WHAT IS EXPECTED
Give back exactly the stretch of data below from the line holding "favours it 0.24 eV" through the line holding "gap 1.41 eV", both ends included, and leave the remaining lines out.

───── DATA SECTION

orthorhombic Nb2Co3Zn (Cmmm, no. 65) by ML-DFT (r2SCAN) => 13 component of the elastic stiffness tensor in Voigt notation 144 GPa
In4IrZn2 (R-3m) by ML-DFT (r2SCAN) => DOS at the Fermi level (SOC included) 0.39 per eV per atom
monoclinic C13H18F3BrS4 (P21, no. 4) by ML-r2SCAN+rVV10 shifted to the HSE06 gap => refractive index at a wavelength of 589 nm 1.8
monoclinic C17H19IAs2O3 (C2, no. 5) by ML-r2SCAN+rVV10 => E(VB) − E(VB−1) 0.02 eV
tetragonal Pt5CuZn4 (P4/mmm, no. 123) by ML-DFT (r2SCAN) => figure of merit ρλ along the optimal transport axis 10 ×10⁻¹⁶ Ω m²
rhombohedral GaAl3(BiO3)4 (R32, no. 155) by ML-DFT (r2SCAN) => Debye temperature ΘD based on the mean phonon frequency ⟨ω⟩ 672 K
orthorhombic Hf6NbC4 (Cmcm, no. 63) by ML-DFT (r2SCAN) => bulk resistivity times mean free path along the axis where the product is largest 44 ×10⁻¹⁶ Ω m²
(12-1)-oriented triclinic As3Si13 surface (P1, no. 1), from the bulk band edges by ML-DFT (r2SCAN) => E_vac − E_CBM 4.4 eV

Estimates, from a fitted model

compound | ML-estimated band gap [eV]
Ag<sub>2</sub>HgO<sub>4</sub>Sn is 1.79
Be<sub>3</sub>CdIn<sub>2</sub>S<sub>8</sub>Tl<sub>2</sub> is 2.62
Dy6Na4O22TeTi6 is 2.73
Zr<sub>0.9</sub>Ti<sub>0.1</sub>S<sub>3</sub> is 1.81
B<sub>2</sub>S<sub>7</sub>Zn<sub>2</sub> is 3.10
Cs2SnBr2.33Cl3.67 is 3.83
Zn<sub>2</sub>NBr<sub>0.04</sub>Cl<sub>0.96</sub> is 3.25
Ag<sub>3</sub>Se<sub>4</sub>Ta (space group P-43m, No. 215) is 2.29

Predictions of a model fitted to DFT (not first-principles results)

* Sc$_2$Mo$_3$O$_{12}$ (Pbcn), C substitutional on O, growth conditions giving the lowest defect formation energy: ML-r2SCAN with HSE06 band edges (remark: further charges may be stable) formation energy with Fermi level in mid gap 4.05 eV
* PbZrO3 (I4/m), O vacancy, in the growth that favours it most: ML-r2SCAN with HSE06 band edges (remark: further charges may be stable) formation energy with Fermi level in mid gap 0.73 eV
* Cd$_4$SeS$_3$ (R3m), F substitutional on Se, growth conditions giving the lowest defect formation energy: ML-r2SCAN+rVV10 with HSE06 band edges (remark: further charges may be stable) formation energy with Fermi level in mid gap 0.50 eV
* ScVO$_4$ (P2/c), missing vanadium atom, growth conditions giving the lowest defect formation energy: ML-r2SCAN with HSE06 band edges (remark: further charges may be stable) formation energy with Fermi level in mid gap 6.57 eV
* MgCd$_7$Se$_8$ (F$\bar{4}$3m), Al substitutional on Mg, growth conditions giving the lowest defect formation energy: ML-r2SCAN+rVV10 with HSE06 band edges (remark: further charges may be stable) formation energy with Fermi level in mid gap -0.67 eV
* SrLa$_2$O$_4$ (Cmcm), N substitutional on O, growth conditions giving the lowest defect formation energy: ML-r2SCAN with HSE06 band edges (remark: further charges may be stable) formation energy with Fermi level in mid gap 1.44 eV
* Y$_2$Mg$_8$CdHg$_3$S$_{15}$ (P$\bar{1}$), Cd-on-Mg antisite defect, growth conditions giving the lowest defect formation energy: ML-r2SCAN with HSE06 band edges (remark: further charges may be stable) formation energy with Fermi level in mid gap 0.01 eV
* Gd3ReO7 (Cmcm), Al on Gd's site, in the growth that favours it most: ML-r2SCAN with HSE06 band edges (remark: further charges may be stable) formation energy with Fermi level in mid gap 1.39 eV
* Ba$_4$Li$_4$Mn$_3$InTe$_8$ (P$\bar{1}$), Ca substitutional on Ba: an ML model of the study of a defect (r2SCAN, against HSE06's band edges) (remark: further charges may be stable) defect's formation energy in mid-gap, under the growth that favours it 0.24 eV
* Cu$_2$SnI$_3$ (Cc), Sn-on-Cu antisite defect, growth conditions giving the lowest defect formation energy: ML-r2SCAN+rVV10 with HSE06 band edges (remark: further charges may be stable) formation energy with Fermi level in mid gap 1.41 eV
* Na$_2$MgSi (P$\bar{4}$3m), Bi substitutional on Si, growth conditions giving the lowest defect formation energy: ML-r2SCAN with HSE06 band edges (remark: further charges may be stable) formation energy with Fermi level in mid gap 0.65 eV
* Sr$_2$BNbO$_6$ (Fm$\bar{3}$m), missing Nb atom, growth conditions giving the lowest defect formation energy: ML-r2SCAN with HSE06 band edges (remark: further charges may be stable) formation energy with Fermi level in mid gap 3.93 eV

an ML model of a dielectric-dependent hybrid + SOC gives the SrHfO₃/CaSnO₃ interface, (001) orientation, at the in-plane lattice constant of SrZrO₃ (remark: this method failed a lab check) a valence band offset of SrHfO₃ with respect to CaSnO₃ of 0.13 eV. an ML model of a dielectric-dependent hybrid + SOC predicts that the β-Al₀.₇₅In₀.₂₅GaO₃/β-Al₁.₂₅In₀.₂₅Ga₀.₅O₃ interface, (001) orientation, at the in-plane lattice constant of β-Al₀.₅Ga₁.₅O₃ (remark: this method failed a lab check) has a valence band offset of β-Al₀.₇₅In₀.₂₅GaO₃ with respect to β-Al₁.₂₅In₀.₂₅Ga₀.₅O₃ of 0.19 eV.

Within ML-HSE, tetragonal Al1 N4 Sr2 Ta1 in I-4 (remark: without LO-TO splitting) is found to have an ω_max(Γ) of 901 cm^-1. Within ML-r²SCAN, triclinic Cu1 F9 N1 O4 Sb2 in P-1 (remark: without LO-TO splitting) is found to have an ω_max(Γ) of 1859 cm^-1. Within ML-r²SCAN, orthorhombic Al1 H4 Li1 in Pbcn (remark: without LO-TO splitting) is found to have an ω_max(Γ) of 1857 cm^-1. monoclinic Ac6 O13 Zn4 in Cm was studied in ML-r2SCAN+U (remark: without LO-TO splitting), where its ω_max(Γ) equals 617 cm^-1. orthorhombic ordered Cs0.5Na0.5NO3 in Cmcm was studied in ML-r²SCAN (remark: without LO-TO splitting), where its ω_max(Γ) equals 1461 cm^-1. Within ML-r2SCAN+rVV10, tetragonal Al1 In1 Mn1 Se4 in I-4 (remark: without LO-TO splitting) is found to have an ω_max(Γ) of 361 cm^-1. Within ML-r2SCAN+rVV10, Mg2CdSbP in P3m1 (remark: without LO-TO splitting) is found to have an ω_max(Γ) of 312 cm^-1. Within ML-r²SCAN, monoclinic B4 Lu1 O12 Sc3 in Cc (remark: without LO-TO splitting) is found to have an ω_max(Γ) of 1350 cm^-1. Within ML-r2SCAN+rVV10, HgMg3Te4 in Pmn21 (remark: without LO-TO splitting) is found to have an ω_max(Γ) of 268 cm^-1. trigonal Al1 Fe1 H6 Na1 in P312 was studied in ML-r²SCAN (remark: without LO-TO splitting), where its ω_max(Γ) equals 1788 cm^-1. triclinic O7 Pa1 Si1 V1 in P1 was studied in ML-r2SCAN+rVV10 (remark: without LO-TO splitting), where its ω_max(Γ) equals 1079 cm^-1. Within ML-r²SCAN, monoclinic Cr1 H1 O5 Sc1 in P21/c (remark: without LO-TO splitting) is found to have an ω_max(Γ) of 3649 cm^-1. CdNiGe2O6 in C2/c was studied in ML-r²SCAN (remark: without LO-TO splitting), where its ω_max(Γ) equals 841 cm^-1. cubic B1 Hf1 Mo1 in F-43m was studied in ML-r²SCAN (remark: without LO-TO splitting), where its ω_max(Γ) equals 541 cm^-1. Within ML-r²SCAN, TaSb5 in P21/m (remark: without LO-TO splitting) is found to have an ω_max(Γ) of 207 cm^-1. CaAl2As2 in R-3m was studied in ML-r²SCAN (remark: without LO-TO splitting), where its ω_max(Γ) equals 383 cm^-1.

| Crystal | Symmetry | Case | Theory | Surface formation energy [J m-2] |
|---|---|---|---|---|
| N₂NbTa(202̄1) surface | P6̄m2 | - | ML-DFT (r2SCAN) | 3.0 |
| Hf₂Ni(310) surface | I4/mcm | - | ML-DFT (r2SCAN) | 2.1 |
| cadmium titanate(101̄7) surface | R3̄ | - | ML-r2SCAN+rVV10 | 1.1 |
| GaAlTe2 | R3m | (10-11) surface | ML-r2SCAN+rVV10 | 0.5 |
| CdSnS2 | Pna21 | (120) surface | ML-DFT (r2SCAN) | 0.3 |
| AsFS₂(102) surface | C2/c | - | ML-DFT (r2SCAN) | 0.1 |
| Ga₄Ge₁₄N₃O₃Ta₆(202̄1) surface | P6₃/mmc | - | ML-DFT (r2SCAN) | 1.2 |
| Nb₈OTa(114) surface | Immm | - | ML-DFT (PBEsol) | 2.4 |
| Fe₃InRh(130) surface | Cmcm | - | ML-DFT (PBEsol) | 1.9 |
| AgLiS₄SiSr(100) surface | I4̄ | - | ML-r2SCAN+rVV10 | 0.6 |
| Na3PdRh3O8 | R-3m | (01-18) surface | ML-DFT (r2SCAN) | 1.3 |
| B₁₁Co₁₄Fe₉Lu₆Sr(001) surface | P4/n | - | ML-DFT (r2SCAN) | 1.7 |
| Sc6Al8Cu8Pt | I4/mmm | (001) surface | ML-DFT (r2SCAN) | 1.6 |
| Hg4Bi3Se2S7 | Cm | (31-1) surface | ML-r2SCAN+rVV10 | 0.4 |
| CGe₃Tm₅(213̄2) surface | P6₃/mcm | - | ML-DFT (r2SCAN) | 1.3 |
| NdTaO4 | I-4 | (100) surface | ML-DFT (r2SCAN) | 0.9 |
| Ba2Sn | Fm-3m | (210) surface | ML-DFT (r2SCAN) | 0.4 |
| zinc metasilicate(210) surface | Pnma | - | ML-r2SCAN+rVV10 | 1.2 |
| Tl7Ca15Bi5O | R3m | (0001) surface | ML-r2SCAN+rVV10 | 0.7 |
| As₂GeTe₄(315̄) surface | C2/m | - | ML-DFT (r2SCAN) | 0.1 |
| CsK₃Li₁₂O₁₆Si₄(130) surface | I4/m | - | ML-DFT (r2SCAN) | 0.7 |
| HfAg7Hg8S7F13 | P21/c | (101) surface | ML-DFT (r2SCAN) | 0.3 |
| Mg₄RhSc₂(110) surface | I4/mmm | - | ML-DFT (r2SCAN) | 1.0 |
| WMoSe6 | P-1 | (10-2) surface | ML-r2SCAN+U+rVV10 | 0.3 |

* YNbO4 (space group P21/c), (001) surface, from the bulk band edges: ML-r²SCAN ionization potential (IP) 6.67 eV
* Na2Mg3Te4 (space group Pm), (10-1) surface, from the bulk band edges: ML-HSE06 ionization potential (IP) 5.43 eV
* ordered Ga0.5Al0.5Cl2 (space group Pnna, orthorhombic), (1 0 0) surface, from the bulk band edges: ML-r²SCAN+rVV10 ionization potential (IP) 7.38 eV
* Sr2NiN2 (space group I4/mmm), (101) surface, from the bulk band edges: ML-r²SCAN ionization potential (IP) 2.16 eV
* orthorhombic bismuth metasilicate (space group Cmc2_1, orthorhombic), (3 1 1) surface, from the bulk band edges: ML-r²SCAN ionization potential (IP) 6.73 eV
* ordered Ba0.5Ca0.5SiO3 (space group P2_1/m, monoclinic), (1 0 0) surface, from the bulk band edges: ML-HSE06 ionization potential (IP) 6.39 eV
* Cs2Rb2Li4HfSnS8 (space group P-3m1), (01-11) surface, from the bulk band edges: ML-HSE06 ionization potential (IP) 4.73 eV
* AgPO3NH3 (space group P21/c), (010) surface, from the bulk band edges: ML-r²SCAN ionization potential (IP) 5.96 eV
* Li2CuGeBiO7 (space group Ima2, orthorhombic), (1 0 0) surface, from the bulk band edges: ML-HSE06 ionization potential (IP) 7.48 eV
* AgPtCrO4 (space group Imma, orthorhombic), (1 2 0) surface, from the bulk band edges: ML-r²SCAN ionization potential (IP) 5.19 eV
* Cs4BaP6O18 (space group P31c, trigonal), (10-10) surface, from the bulk band edges: ML-HSE06 ionization potential (IP) 7.38 eV
* ZnHfSiO5 (space group C2/c, monoclinic), (1 0 0) surface, from the bulk band edges: ML-r²SCAN ionization potential (IP) 7.36 eV
* BeSc2S4 (space group Fd-3m, cubic), (1 1 1) surface, from the bulk band edges: ML-HSE06 ionization potential (IP) 5.39 eV
* Te2S (space group P6_3mc, hexagonal), (11-20) surface, from the bulk band edges: ML-r²SCAN+rVV10 ionization potential (IP) 5.31 eV
* zinc tungstate (space group P-1, triclinic), (0 0 1) surface, from the bulk band edges: ML-r²SCAN ionization potential (IP) 8.12 eV
* gadolinium oxide (space group Pbcn, orthorhombic), (1 0 0) surface, from the bulk band edges: ML-r²SCAN+U ionization potential (IP) 4.90 eV
* C2H20NiLi2N6O22P6 (space group P-1, triclinic), (1 0 -1) surface, from the bulk band edges: ML-HSE06 ionization potential (IP) 7.05 eV
* NaMnHP3O10 (space group C2/c), (10-1) surface, from the bulk band edges: ML-HSE06 ionization potential (IP) 8.68 eV
* SrCaV2O7 (space group P-6, hexagonal), (10-10) surface, from the bulk band edges: ML-HSE06 ionization potential (IP) 8.81 eV
* Ca2BeSnS4 (space group I-42m, tetragonal), (0 0 1) surface, from the bulk band edges: ML-r²SCAN ionization potential (IP) 4.60 eV
* LiBiGeS4 (space group P21), (10-1) surface, from the bulk band edges: ML-HSE06 ionization potential (IP) 6.62 eV
* Ca2SiTe2S2 (space group P21/m), (10-1) surface, from the bulk band edges: ML-r²SCAN+rVV10 ionization potential (IP) 4.41 eV
* La2O3 (space group C2/m), (001) surface, from the bulk band edges: ML-HSE06 ionization potential (IP) 6.30 eV
* bismuth oxyselenide (space group C2/c, monoclinic), (0 1 0) surface, from the bulk band edges: ML-HSE06 ionization potential (IP) 5.33 eV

Ni3TlLa3TeO9 (Immm)
functional: ML-DFT-r2SCAN
E(lowest non-FM order) − E(FM): -79 meV per magnetic atom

Estimates, from a fitted model

# ML-estimated atomic volume [Å³]; ML-estimated highest phonon frequency [cm⁻¹]
Ba<sub>2</sub>Cu<sub>2</sub>AsSe<sub>5</sub> = 26 250
Mn<sub>3</sub>PO<sub>5</sub>(OH)<sub>3</sub> = 9.9 2718
AlAs<sub>2</sub>H<sub>6</sub>NO<sub>8</sub> = 10.2 2575
GeLi<sub>2</sub>Te<sub>3</sub> = 29 360
YCuSe2 = 23 216
CsLaCdS3 = 30 308
VEr<sub>2</sub>S<sub>4</sub> = 21 372
Li<sub>3</sub>Ag<sub>9</sub>Ru<sub>6</sub>N<sub>2</sub>O<sub>21</sub> = 12.0 862
Dy<sub>3</sub>ErBe<sub>13</sub>Si<sub>6</sub>Rh<sub>9</sub> = 13.2 642
Sc(CuTe)3 = 22 234
ScTlCu<sub>2</sub> = 16.4 209
LiCuHSO<sub>5</sub> = 10.0 2445
Pd<sub>3</sub>P<sub>5</sub>As<sub>6</sub> = 18.8 414
La<sub>5</sub>Sn<sub>2</sub>NaS<sub>5</sub>O<sub>7</sub> = 18.5 599
FeCrH<sub>6</sub>C<sub>4</sub>N<sub>2</sub>F<sub>5</sub> = 10.9 2836
RbBBr<sub>4</sub> = 33 635
Nd<sub>2</sub>Zr<sub>3</sub>O<sub>9</sub> = 13.5 762
CaPr2ZnO5 [I4/mcm] = 13.7 644
CuSiN2 [P6_3/mmc, hexagonal] = 10.2 923
Cu2GeSi3S6 = 19.3 565
Si<sub>5</sub>CoH<sub>3</sub>N<sub>9</sub>O = 11.0 2014
CdPH<sub>5</sub>Ti<sub>2</sub>O<sub>4</sub> = 11.1 2432
KAs<sub>2</sub>H<sub>4</sub>PtS<sub>9</sub> = 20 1278
Er2Mo0.35W0.65S2O13 = 13.9 1331
Tb(LaO<sub>2</sub>)<sub>3</sub> = 17.1 559
NaC<sub>0.5</sub>Li<sub>0.5</sub>B<sub>2</sub>H<sub>10</sub>N<sub>2</sub> = 8.9 3039
LuPSe<sub>4</sub> = 26 446
Rb2TlSnF6 [Fm-3m] = 21 490
Fe<sub>1.48</sub>Ni<sub>0.52</sub>P<sub>2</sub>S<sub>6</sub> [C2/m] = 19.5 616
PdCu7 [Fm-3m] = 12.2 255
La2Ti4CrO14 = 12.2 915
VNiF6 = 12.3 655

Surrogate-model predictions for materials that may not exist.

Compound & Space group & System & Theory & Ionization energy [eV] \\
\hline
Sr2YTa3O11 (101) & Immm & from the bulk band edges & ML-r2SCAN & 6.2 \\
Ca4TiO6 (11-20) & R-3c & from the bulk band edges & ML-r2SCAN & 4.5 \\
Ca2V2S7 (031) & F222 & from the bulk band edges & ML-HSE06 & 6.7 \\
grossite (CaAl4O7) & - & (001) facet, from the bulk band edges & ML-HSE06 & 8.1 \\
Pb4Mn3O10 (100) & Fmm2 & from the bulk band edges & ML-HSE06 & 5.3 \\
OsSiO3 (001) & P-1 & from the bulk band edges & ML-HSE06 & 5.9 \\
C16H15NOS & P1 & (010) surface, from the bulk band edges & ML-HSE06 & 5.5 \\
YFeO3 (110) & C2/c & from the bulk band edges & ML-HSE06 & 6.3 \\
GePtO4 & Pmm2 & (012) surface, from the bulk band edges & ML-r2SCAN & 7.4 \\
PO3 (001) & C2/m & from the bulk band edges & ML-r²SCAN+rVV10 & 9.4 \\
Ca2MnO4 (110) & I4/mmm & from the bulk band edges & ML-HSE06 & 7.0 \\
MnScInSe3 (041) & Cmcm & from the bulk band edges & ML-r²SCAN+rVV10 & 5.0 \\
Cu3F8 (100) & P21/c & from the bulk band edges & ML-r²SCAN+rVV10 & 9.1 \\
LuScO3 (2-1-13) & R-3 & from the bulk band edges & ML-HSE06 & 7.2 \\
PtSbP (100) & P213 & from the bulk band edges & ML-r2SCAN & 5.2 \\
Pb7In16TiO40 (100) & Fmm2 & from the bulk band edges & ML-r2SCAN & 6.8 \\
Ba5Ti4Ge(BO3)10 (241) & C2/c & from the bulk band edges & ML-HSE06 & 7.5 \\
Mg6CoO8 & Fm-3m & (111) surface, from the bulk band edges & ML-r²SCAN+U & 5.6 \\
ordered GaTe0.5S0.5 (10-10) & P63mc & from the bulk band edges & ML-HSE06 & 5.1 \\
ZrGe2O6 & C2/c & (20-1) surface, from the bulk band edges & ML-HSE06 & 9.6 \\
delafossite CuNbN2 (0001) & - & from the bulk band edges & ML-HSE06 & 4.6 \\
CaAuF4 (112) & I4/mcm & from the bulk band edges & ML-r2SCAN & 7.1 \\
SrBiCuS3 (001) & Pnma & from the bulk band edges & ML-r2SCAN & 4.0 \\
RaMnOsO6 (110) & C2 & from the bulk band edges & ML-r²SCAN+U & 4.9 \\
Crystal & Functional & Remark & Estimated bandgap with tail states [eV] \\
\hline
amorphous Si53Mg27La20 oxide & ML-DFT-HSE06 & a learned potential made the glass & 5.66 \\
amorphous Si44Ta39La17 oxynitride with 30% N & ML-DFT-r2SCAN & a learned potential made the glass & 2.74 \\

Neural-network predictions for real and hypothetical materials (not simulated directly):

Zn₄Te₃S (P-43m), V_S[0], in the sulfur-rich limit by ML-r2SCAN => E_f 3.80 eV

As for I9K3V2, its ML-estimated highest phonon frequency is 242 cm^-1.
As for CsHo3Na2P3Sb, its ML-estimated temperature of fusion is 1578 kelvins.
As for orthorhombic Br2C2Ce3Tb [Pnma, no. 62], its ML-estimated total thermal conductivity is 2.48 W/(m K).
As for Tb4Se3O4, its ML-estimated fundamental gap is 1.84 electronvolts.
As for Ni2TaAs, its ML-estimated Knoop hardness is 1.75 GPa.
As for SrSiSO5, its ML-estimated formation enthalpy is -2.5 eV/atom.
As for LiEu4Ag3Sb3As, its ML-estimated volume per atom is 26.3 Å^3.
As for Rb3Sm2TlSe4S2, its ML-estimated volume per atom is 31.5 Å^3.
As for Mn0.03TePb0.97, its ML-estimated fundamental gap is 0.45 electronvolts.
As for As4In7Sb3, its ML-estimated fundamental gap is 0.18 electronvolts.
As for MoO4Pt, its ML-estimated total thermal conductivity is 14.0 W/(m K).
As for EuVCd2O6, its ML-estimated fundamental gap is 2.46 electronvolts.
As for Fe3Li2NaP4, its ML-estimated formation enthalpy is -0.49 eV/atom.
As for Er2K2O5Sr, its ML-estimated formation enthalpy is -3.1 eV/atom.
As for Na8O15S3Sn, its ML-estimated index of refraction is 1.48.
As for ZnCdGe, its ML-estimated Knoop hardness is 2.83 GPa.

Estimates from a network trained on simulations for real and hypothetical materials (not first-principles results):

Task: estimate the ML-r²SCAN with HSE06 band edges result for a NbRh3/O-terminated diamond (111) Schottky junction (remark: this method failed a lab check).
Answer: n-type barrier height 3.8 eV

Q: What does ML-r2SCAN give for tetragonal ordered Sc3Ga0.5Al0.5 (P4/mmm)?
A: The estimated bandgap energy is 0.0 eV.

Q: What does ML-r2SCAN give for a neutral Ga vacancy in SrGaGe (P63/mmc) (Ga-rich)?
A: The energy of formation is 0.7 eV.

Q: What does ML-r²SCAN with HSE06 band edges give for interstitial H in Ca2SnSiP4 (I-4) (in the growth that favours it most) (remark: further charges may be stable)?
A: The midgap formation energy is 1.3 eV.

Task: estimate the ML-r2SCAN result for crystalline W3HfC4 on amorphous HfO2 (remark: a learned potential made the glass; this method failed a lab check).
Answer: effective work function (EWF) 4.0 eV

Task: estimate the ML-HSE06 result for non-crystalline GaAsSe (atomic ratio Ga:As:Se = 25:14:61) (remark: a learned potential made the glass).
Answer: estimated energy gap excluding band tails 2.1 eV

Q: What does ML-r²SCAN+rVV10 give for hexagonal Sr2BiO4 (P63/mmc)?
A: The bulk modulus is 101 GPa.

Q: What does ML-r2SCAN give for Hf2ScNb6Fe27 (C2/m)?
A: The rigidity modulus is 88 GPa.

Task: estimate the ML-r2SCAN result for orthorhombic LuZr2Al3 (Immm).
Answer: rigidity modulus 59 GPa

Q: What does ML-r²SCAN+rVV10 give for W (110)/IrO2 (110) (rutile structure) (remark: this method failed a lab check)?
A: The work of separation W_sep is 4.1 J m-2.

Q: What does an ML model of a learned potential give for non-crystalline Si–Al–Ti–O (24.1 at.% Si, 9.8 at.% Al, 1 at.% Ti and 65 at.% O)?
A: The mass density (ρ) is 2.3 g cm⁻³.

Q: What does ML-r²SCAN+rVV10 give for tetragonal ordered Hg0.25Cd0.75Te (I-42m)?
A: The bulk modulus is 42 GPa.

Q: What does ML-r²SCAN+D3 give for non-crystalline GeSiTeSe (atomic ratio Ge:Si:Te:Se = 51:8:25:16) (remark: a learned potential made the glass)?
A: The estimated energy gap excluding band tails is 1.2 eV.

Q: What does ML-r2SCAN give for hexagonal ScSiAs (P-62m)?
A: The plasma energy is 3.9 eV.

Q: What does ML-r²SCAN+rVV10 with HSE06 band edges give for P63/mmc Hf2Ga3(10-12) on Pmc21 ScAlN2(010) [wurtzite (10-10)] (remark: this method failed a lab check)?
A: The n-type barrier height is 1.7 eV.

Q: What does ML-r²SCAN with HSE06 band edges give for a TiPdGe/GaN (000-1) Schottky junction (remark: this method failed a lab check)?
A: The n-type barrier height is 0.8 eV.

Q: What does ML-r2SCAN give for Ca7Y14ZrAg14O37 (R-3m)?
A: The valence-band hole effective mass is 2.9 m₀.

Q: What does ML-r2SCAN give for the interface between crystalline Ti3ZrN4 and a-HfO2 (remark: a learned potential made the glass)?
A: The work of separation with slabs frozen at the interface geometry is 1.9 J m-2.

Task: estimate the ML-r2SCAN result for tetragonal Ca3Al6Ga6Ge2 (I-4).
Answer: E_form -0.3 eV/atom

Task: estimate the ML-r2SCAN result for triclinic BiIn7O3F13 (P-1).
Answer: r2SCAN high-frequency relative permittivity 3.8

Q: What does ML-r2SCAN give for a monoclinic SrBa5O6(10-1) slab (C2/m) (from the bulk band edges)?
A: The valence band maximum below the vacuum level is 3.3 eV.

Q: What does ML-r²SCAN with HSE06's shift give for amorphous Ti56Bi15Si15Nb14 oxide (remark: a learned potential made the glass; this method failed a lab check)?
A: The estimated E_Tauc is 4.0 eV.

Task: estimate the ML-r²SCAN with HSE06 band edges result for C on P's site in CoP4 (P-1) (remark: further charges may be stable).
Answer: (0/-) level relative to the valence band maximum 0.3 eV

Task: estimate the ML-r²SCAN+U result for tetragonal MoTeO4 (I41md) (remark: without LO-TO splitting).
Answer: highest Γ-point phonon frequency 809 cm^-1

According to ML-r2SCAN+rVV10, the corundum-type Al$_2$O$_3$ (01−12)–Rh (001) interface (remark: this method failed a lab check) has a work of separation of 1.73 J m⁻². According to ML-HSE06, a F atom occupying an O lattice site in Hf$_7$ZrO$_{16}$ [No. 2] (remark: further charges may be stable) has a transition level ε(+1/0) measured from the VBM of 5.07 eV. According to ML-r2SCAN+rVV10, ZrBa$_6$Te$_8$(0001) [No. 148] has a VBM depth below vacuum of 4.19 eV. At the ML-r2SCAN+rVV10 level, amorphous B46Bi25Se16Sr13 oxide (remark: a learned potential made the glass) shows a Young's modulus E of 44.5 GPa. According to ML-r2SCAN with hybrid band edges, amorphous Ho0.9Ti0.1O1.55 on GaN (remark: a learned potential made the glass; this method failed a lab check; 4f levels left out) has a conduction band offset (CBO, the insulator relative to the semiconductor) of 1.44 eV. According to ML-r2SCAN+rVV10, NaGaSn(211) [No. 216] has a specific surface energy of 0.71 J m⁻². At the ML-r2SCAN+U level, Ba$_2$NiSi$_2$O$_7$ [No. 113] shows an electron effective mass m* of 10.2 m_e. According to ML-HSE06 on a learned potential's paths, Tl vacancy (v$_\text{Tl}$) diffusion in TlHgAs$_3$S$_6$ [No. 14] (ion charge: 2, path: the easiest) has a migration barrier E$_m$ of 0.89 eV. At the ML-r²SCAN level, LiInSnP$_2$S(010) [No. 29] (from the bulk band edges) shows a VBM depth below vacuum of 5.36 eV. At the ML-r2SCAN+U level, K$_3$Ba$_3$Co$_3$RuO$_{13}$(1-11) [No. 2] shows a VBM depth below vacuum of 4.45 eV. According to ML-r2SCAN+rVV10 with HSE06 band edges, a C49 ZrSi$_2$ (010)/trigonal BaSb$_2$O$_6$ (11-20) stack (remark: this method failed a lab check) has a φ$_{Bn}$ of 0.49 eV. According to ML-r2SCAN+U, La$_2$TbTiO$_6$ [No. 36] has a hole effective mass m$_h$* of 14.5 m_e.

──────────

EXERCISE SOLUTION
* Ba$_4$Li$_4$Mn$_3$InTe$_8$ (P$\bar{1}$), Ca substitutional on Ba: an ML model of the study of a defect (r2SCAN, against HSE06's band edges) (remark: further charges may be stable) defect's formation energy in mid-gap, under the growth that favours it 0.24 eV
* Cu$_2$SnI$_3$ (Cc), Sn-on-Cu antisite defect, growth conditions giving the lowest defect formation energy: ML-r2SCAN+rVV10 with HSE06 band edges (remark: further charges may be stable) formation energy with Fermi level in mid gap 1.41 eV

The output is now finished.